• ACTIVITY: Please set down the line that contains "rhombohedral NiAg6 [#166];" and every line below it through the last, exactly as written, with no other lines.

□ □ □

Computed values

tetragonal In4GaN4As [#119]; MACE-MPA-0 (machine-learned potential); shear modulus (Hill average) 20.07 GPa; Young's modulus (Hill average) 56.30 GPa; elastic constant C11 140.1 GPa; elastic constant C12 52.70 GPa; elastic constant C13 88.57 GPa; elastic constant C33 131.6 GPa
hexagonal YNiIn [#189], biaxially strained by +3% in the (10-10) plane; r2SCAN meta-GGA; calculated band gap 0.0 eV
trigonal Pb2BO3Br [#150]; DFT (PBEsol); lowest optical phonon at the zone centre (negative if imaginary) 62.12 cm⁻¹; mean electronic relative permittivity 4.475; long-wavelength refractive index (mean over directions) 2.115; birefringence (extraordinary less ordinary index) -0.006
Na3LiO4 [Amm2]; DFT (PBEsol); lowest optical phonon at the zone centre (negative if imaginary) 28.53 cm⁻¹
hexagonal ordered Mo0.5W0.5Te2 [#187]; rev-vdW-DF2 (remark: doubtful); hole mass (harmonic mean over directions) 1.441 m_e
C12H11Cl3CoN6 [P-1], at 2 GPa; rVV10; calculated band gap 1.1 eV
La12PdAuIn4 [P-62m], -2.25% biaxial strain in the (0001) plane; r2SCAN+SOC; density of states within about 0.4 eV of the Fermi level 1.187 states/eV per atom
trigonal Cd7BeS6Se2 [#156], biaxially strained by -1% in the (11-20) plane; HSE06 hybrid DFT; lattice constant a 4.101 Å; lattice constant c 26.86 Å; density 4.812 g/cm³; mean distance to the nearest neighbour 2.474 Å; shortest distance from Cd to its first shell of neighbours 2.527 Å; longest distance from Cd to its first shell of neighbours 2.636 Å
orthorhombic MnFe3Co2Pd4 [#25]; r2SCAN meta-GGA; density 9.450 g/cm³; mean distance to the nearest neighbour 2.587 Å; lattice constant a 2.688 Å; lattice constant b 3.755 Å; lattice constant c 13.33 Å; mean distance from the Pd site to its 12 nearest neighbours 2.682 Å
cubic Zr4Ni5Ag3Sn4 [#215]; vdW-DF2; volume 19 Å³/atom
monoclinic As2SSe2 [#12]; HSE06+D3(BJ); calculated smallest direct gap 1.282 eV; hole mass (harmonic mean over directions) 0.427 m_e; median energy of the optical transitions 3.539 eV
monoclinic C7H4BrNS [#4]; HSE06+D3; calculated band gap 3.5 eV
tetragonal FeSi5 [#140], biaxially strained by -3% in the (001) plane; DFT-LDA; density of states within about 0.4 eV of the Fermi level 0.501 states/eV per atom
orthorhombic GeI3F [#62], at 4.5 gigapascals; r2SCAN+D3(BJ); calculated smallest direct gap 2.053 eV
FeCoNi [Amm2]; SevenNet-l3i5 (machine-learned potential) (remark: without LO-TO splitting); top optical phonon 249 cm-1
tetragonal K3Na2AuO2Te [#115], biaxially strained by -2% in the (001) plane; DFT (PBEsol); hole mass (harmonic mean over directions) 1.321 m_e; energy relative to the unstrained cell 4.082 meV/atom; mean in-plane stress, positive in tension -1.198 GPa
monoclinic SbAlPAs [#8]; SCAN; density of states within about 0.4 eV of the Fermi level 0.165 states/eV per atom
tetragonal Ba2ZrO2Se2 [#139], at the lattice parameters of Sr2ZrO2Se2; DFT (PBEsol); shear modulus (Hill average) 52.27 GPa; Young's modulus (Hill average) 135.2 GPa; elastic constant C11 233.3 GPa; elastic constant C12 120.2 GPa; elastic constant C13 40.14 GPa
orthorhombic ordered Cd0.4Zn0.6S0.4Se0.6 [#44]; PET-OMat-S (machine-learned potential); shear modulus (Hill average) 22.53 GPa; Young's modulus (Hill average) 59.46 GPa; Poisson's ratio (Hill average) 0.319; longitudinal speed of sound in a polycrystal 4.165 km/s; transverse speed of sound in a polycrystal 2.146 km/s; elastic Debye temperature 246.3 K
tetragonal TiMoN [#109], uniaxial strain ε = -1% along [110]; LAK; calculated band gap 0.0 eV
orthorhombic Hf4IrZn3 [#47]; PET-MAD-S 1.6 (machine-learned potential); energy of formation -0.4 eV/atom
rhombohedral NiAg6 [#166]; PET-OMat-S (machine-learned potential); elastic constant C11 152.2 GPa; elastic constant C12 82.53 GPa; elastic constant C13 60.97 GPa; elastic constant C33 171.4 GPa; elastic constant C44 13.85 GPa
tetragonal Pd7GeSi6 [#123], at the lattice parameters of Co7GeSi6; vdW-DF2; density of states within about 0.4 eV of the Fermi level 0.245 states/eV per atom
tetragonal Ag2NiSn [#129]; HSE06 hybrid DFT (remark: doubtful: it relaxed to a cell whose proportions differ from the given one's by over 8%); calculated band gap 0.0 eV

□ □ □

• ANSWER TO THE EXERCISE:
rhombohedral NiAg6 [#166]; PET-OMat-S (machine-learned potential); elastic constant C11 152.2 GPa; elastic constant C12 82.53 GPa; elastic constant C13 60.97 GPa; elastic constant C33 171.4 GPa; elastic constant C44 13.85 GPa
tetragonal Pd7GeSi6 [#123], at the lattice parameters of Co7GeSi6; vdW-DF2; density of states within about 0.4 eV of the Fermi level 0.245 states/eV per atom
tetragonal Ag2NiSn [#129]; HSE06 hybrid DFT (remark: doubtful: it relaxed to a cell whose proportions differ from the given one's by over 8%); calculated band gap 0.0 eV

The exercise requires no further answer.